Problem statement -> Only the lines that hold "shows" should be in the answer, each copied from the data below.

*** Recorded data ***

{"compound": "TaRu", "system": "(010) slab, around 10 angstroms thick, outermost ruthenium swapped out for cobalt", "method": "DFT (PBEsol)", "magnetic moment [μB per atom]": 0.21}
{"compound": "ScTiCo2", "space_group": "P4/mmm", "system": "(110) surface, 8.4 Å film", "method": "r2SCAN meta-GGA", "remark": "doubtful", "theoretical band gap [eV]": 0.00}
{"compound": "ordered TaPtAl₀.₂₅In₀.₇₅", "space_group": "P4̄3m", "method": "DFT (PBEsol)", "volume [Å³ per atom]": 19.4}
{"compound": "ZrVSe₄", "space_group": "P2₁", "system": "(001) surface plane, film 13.1 angstroms in thickness", "method": "PBEsol+DMFT", "largest lasting moment of a d shell in the paramagnet [μB]": 1.187, "largest instantaneous moment of a d shell [μB]": 2.062, "mass enhancement of the quasiparticles": 2.503}
{"compound": "Sr₂PdZnAl₆", "space_group": "R3̄", "system": "In replacing Al, sublattice concentration 1/24", "method": "r2SCAN meta-GGA", "substitution energy [eV]": 0.22}
{"compound": "ordered In₀.₄Ga₀.₄Al₀.₂N", "space_group": "Cm", "system": "neutral N interstitial, simulation box of 30 atoms", "method": "DSH", "theoretical gap between filled and empty levels [eV]": 0.771, "net spin moment of the cell [μB]": 1, "largest spin moment on one atom [μB]": 0.304}
{"compound": "ordered Sr₀.₇₅Ca₀.₂₅S", "space_group": "P4/mmm", "system": "(110) surface plane, film 5.9 angstroms in thickness", "method": "DFT (PBEsol)", "surface energy [J/m²]": 0.43}
{"compound": "Ba₆PdAg₅", "space_group": "C2/m", "system": "neutral Pd interstitial, 36-atom cell, μ_i = μ_i(pure element)", "method": "WC", "remark": "doubtful: it includes the strain energy of another functional's geometry", "formation energy [eV]": -0.76}
{"compound": "Ca₂AgIn", "space_group": "Fm3̄m", "method": "HISS", "density of states within about 0.2 eV of the Fermi level [states/eV per atom]": 0.489, "mean Fermi velocity [10⁵ m/s]": 7.979}
{"compound": "Mg₂RhNiSb₂", "space_group": "Ibam", "system": "(010) surface plane, film 12.4 angstroms in thickness", "method": "MACE-MPA-0 (machine-learned potential)", "surface energy [J/m²]": 0.41}
{"compound": "ScNb₂O₆", "space_group": "P2₁/c", "system": "(010) surface plane, film 9.5 angstroms in thickness", "method": "DFT (PBEsol)", "surface energy [J/m²]": 0.96}
{"compound": "Ca₄Ga₂Al", "space_group": "R3̄m", "system": "(101̄1) surface plane, film 4.4 angstroms in thickness", "method": "r2SCAN meta-GGA", "work function [eV]": 2.19}
{"compound": "NiCu", "space_group": "P6₃/mmc", "system": "(101̄0) surface plane, film 4.3 angstroms in thickness", "method": "DFT (PBEsol)", "mean distance to the nearest neighbour [Å]": 2.378, "distance between the film's outermost nuclei [Å]": 2.858, "shortest distance between two atoms [Å]": 2.337}
{"compound": "MnFeSi₂", "space_group": "Fm3̄m", "system": "Re replacing Mn, sublattice concentration 1/8", "method": "r2SCAN meta-GGA", "substitution energy [eV]": 0.66}
{"compound": "KCuTe", "system": "(11-20) film, about 11 Å thick (on the ordered crystal's own axes), with Rb for the outermost K", "method": "r2SCAN meta-GGA", "ionization energy [eV]": 3.71}
{"compound": "Zr2PtNiGe4", "space_group": "Pm", "method": "DFT-LDA", "density of states within about 0.4 eV of the Fermi level [states/eV per atom]": 0.471}
{"compound": "Ag3Sn", "space_group": "P63/mmc", "system": "(10-10) surface, 10.3 Å film", "method": "rev-vdW-DF2", "work function [eV]": 4.51}
{"compound": "Ti₃PdNi₃P₄", "space_group": "Pm", "method": "optPBE-vdW", "remark": "doubtful: it includes the strain energy of another functional's geometry", "formation energy [eV per atom]": -0.87}
{"compound": "TiIrCo₆", "space_group": "P4/mmm", "system": "Pt replacing Ir, sublattice concentration 1/4", "method": "PET-OMat-S (machine-learned potential)", "substitution energy [eV]": -0.14}
{"compound": "In₂SnS", "space_group": "I4̄2d", "system": "(110) surface plane, film 4.4 angstroms in thickness", "method": "DFT (PBEsol)", "ionization energy [eV]": 4.80}
{"compound": "Zn₂Pt₃Si", "space_group": "R3̄m", "method": "r2SCAN meta-GGA", "bulk modulus [GPa]": 181}
{"compound": "zinc-blende indium monoarsenide", "space_group": "F4̄3m", "system": "B replacing In, sublattice concentration 1/16", "method": "r2SCAN meta-GGA", "lattice constant a [Å]": 6.022, "mean distance from the doped site to its 4 nearest neighbours [Å]": 2.169, "change in volume per atom [%]": -4.186}
{"compound": "MgCdZn₄S₆", "space_group": "R3m", "system": "neutral Zn antisite on the Cd site, simulation box of 48 atoms", "method": "DD-PBE0", "theoretical widest gap near the Fermi level [eV]": 3.227, "theoretical gap between filled and empty levels [eV]": 3.227}
{"compound": "CuGeSiP₃", "space_group": "Cm", "method": "HSE06 hybrid DFT", "remark": "doubtful: it includes the strain energy of another functional's geometry", "formation energy [eV per atom]": -0.19}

First-principles data

Ca3Rh4P4 (I-43m)
functional: DFT (r2SCAN)
Rh 4d orbital occupancy per atom: 8.4
occupied Rh 4d band centre relative to E_F: -3.48 eV
P 3p orbital occupancy per atom: 3.9
occupied P 3p band centre relative to E_F: -4.58 eV

PbBaI₄ (C2/m, monoclinic)
functional: r²SCAN+rVV10
Ba 5p orbital occupancy per atom: 6.0
barium 5p band centre (filled states only, valence band top at zero): -12.16 eV
Pb 6s orbital occupancy per atom: 2.0
lead 6s band centre (filled states only, valence band top at zero): -6.69 eV
Pb 6p orbital occupancy per atom: 1.6
I 5p orbital occupancy per atom: 5.5

K₃VMo₃O₁₃·2H₂O (C2/m, monoclinic)
functional: DFT (r2SCAN)
K 3p orbital occupancy per atom: 6.0
potassium 3p band centre (filled states only, valence band top at zero): -10.90 eV
V 3d orbital occupancy per atom: 2.9
vanadium 3d band centre (filled states only, valence band top at zero): -2.93 eV
Mo 4d orbital occupancy per atom: 3.4
molybdenum 4d band centre (filled states only, valence band top at zero): -3.77 eV

filled skutterudite Pt₄LaGe₁₂
functional: DFT (r2SCAN)
Ge 4s orbital occupancy per atom: 1.5
occupied Ge 4s band centre relative to E_F: -8.22 eV
Ge 4p orbital occupancy per atom: 2.6
occupied Ge 4p band centre relative to E_F: -3.21 eV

According to DFT-LDA, the neutral Ti_{Mo} defect in La₂TiMoN₄ (P6̄m2) (32-site supercell, all Δμ = 0 relative to the elemental phases) (remark: doubtful: it includes the strain energy of another functional's geometry) has a ΔEf of -2.19 eV.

DFT results

According to r2SCAN+rVV10, triclinic Rb3Na3Gd2Br12 (P1) has a heat of formation of -2.0 eV/atom.
According to GGA-PBE, orthorhombic K3Au2 (Pnma) has a heat of formation of -0.2 eV/atom.
According to r2SCANh, tetragonal Ba2SrHf2O7 (I4/mmm) has a heat of formation of -3.5 eV/atom.
According to r²SCAN, rhombohedral LaTi(BO3)2 (R-3) has a heat of formation of -3.1 eV/atom.
According to HSE06, monoclinic Ba3Si2O7 (C2) has a heat of formation of -3.0 eV/atom.
At the GGA-PBE level, trigonal CsHgCl3 (P3_221) shows a heat of formation of -1.2 eV/atom.
According to r2SCAN+rVV10, hexagonal LuTeF (P6_3/mmc) has a heat of formation of -2.7 eV/atom.
At the r2SCAN+rVV10 level, monoclinic CsAgCl4 (C2/c) shows a heat of formation of -1.2 eV/atom.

*** End of Recorded data ***

Output for this task ->
At the GGA-PBE level, trigonal CsHgCl3 (P3_221) shows a heat of formation of -1.2 eV/atom.
At the r2SCAN+rVV10 level, monoclinic CsAgCl4 (C2/c) shows a heat of formation of -1.2 eV/atom.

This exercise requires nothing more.